WHAT NEEDS TO BE DONE.
In the listing below, find the line containing "Structure relaxed by" and the line containing "Property | r2SCAN | HSE06 | PBEsol". Repeat exactly those two lines and every line between them.

MATERIAL PROVIDED.

Crystal record: CsRb5OTe2 (Cm)

This crystal was derived from K6OPo2 (P-3m1; itself a constructed crystal) by replacing K by Cs, then replacing Po by Te, then replacing 83.3% of the Cs by Rb in an ordered pattern.

Structure relaxed by r2SCAN in our DFT code. Also run on that structure: the hybrid HSE06 (VASP). Relaxed separately: PBEsol (our DFT code).

Computing times, on virtual CPUs of a shared AMD EPYC server
Method | k-points | One run
r2SCAN (our DFT code) | 4×4×4 | 78 s on 1 CPU
PBEsol (our DFT code) | 4×4×4 | 44 s on 1 CPU
r2SCAN+D3(BJ)-ATM (our DFT code) | 4×4×4 | 57 s on 1 CPU
HSE06 (VASP) | 2×2×2 | not given
One run is the wall time to compute the 9-atom cell from scratch, at fixed geometry with those k-points, plus any analysis of its bands, orbitals and charges, which differs between methods.

Spin-orbit coupling is left out of the properties listed below, though the crystal holds Te.

Monoclinic, Cm (No. 8), with a = 13.745 Å, b = 7.962 Å, c = 6.304 Å, β = 91.2°
O 2a (0.0017, 0, 0.992)
Rb 4b (0.4133, 0.242, 0.775), 4b (0.0875, 0.257, 0.223), 2a (0.1701, 0, 0.776)
Cs 2a (0.8327, 0, 0.233)
Te 2a (0.3336, 0, 0.262), 2a (0.6603, 0, 0.742)

Cs has 1 O at 2.80 and 4 Te at 3.86 to 4.02 Å; Rb has 1 O at 2.71 to 2.76 and 4 Te at 3.75 to 4.04 Å.

Property | r2SCAN | HSE06 | PBEsol
Band gap (eV) | 1.87 | 2.47 | 1.51
Formation energy (eV/atom) | −1.198 | n/a | −1.020
Volume per atom (Å³) | 38.32 | n/a | 36.84
Bulk modulus (GPa) | n/a | n/a | 15
Harmonic-mean electron mass (m_e) | 0.314 | n/a | 0.257

In r2SCAN the gap is nearly direct; the valence edge is mainly O p. AK13 in the program VASP disagrees on the harmonic-mean electron mass, giving 0.874 m_e.

At 0 K, r2SCAN finds a vibration that is very soft or unstable, though r2SCAN+D3(BJ)-ATM in our DFT code finds no imaginary vibration at the zone centre. Its r2SCAN energy of mixing from Cs6OTe2 and Rb6OTe2 in the P-3m1 structure is +4 meV/atom.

EXERCISE ANSWER.
Structure relaxed by r2SCAN in our DFT code. Also run on that structure: the hybrid HSE06 (VASP). Relaxed separately: PBEsol (our DFT code).

Computing times, on virtual CPUs of a shared AMD EPYC server
Method | k-points | One run
r2SCAN (our DFT code) | 4×4×4 | 78 s on 1 CPU
PBEsol (our DFT code) | 4×4×4 | 44 s on 1 CPU
r2SCAN+D3(BJ)-ATM (our DFT code) | 4×4×4 | 57 s on 1 CPU
HSE06 (VASP) | 2×2×2 | not given
One run is the wall time to compute the 9-atom cell from scratch, at fixed geometry with those k-points, plus any analysis of its bands, orbitals and charges, which differs between methods.

Spin-orbit coupling is left out of the properties listed below, though the crystal holds Te.

Monoclinic, Cm (No. 8), with a = 13.745 Å, b = 7.962 Å, c = 6.304 Å, β = 91.2°
O 2a (0.0017, 0, 0.992)
Rb 4b (0.4133, 0.242, 0.775), 4b (0.0875, 0.257, 0.223), 2a (0.1701, 0, 0.776)
Cs 2a (0.8327, 0, 0.233)
Te 2a (0.3336, 0, 0.262), 2a (0.6603, 0, 0.742)

Cs has 1 O at 2.80 and 4 Te at 3.86 to 4.02 Å; Rb has 1 O at 2.71 to 2.76 and 4 Te at 3.75 to 4.04 Å.

Property | r2SCAN | HSE06 | PBEsol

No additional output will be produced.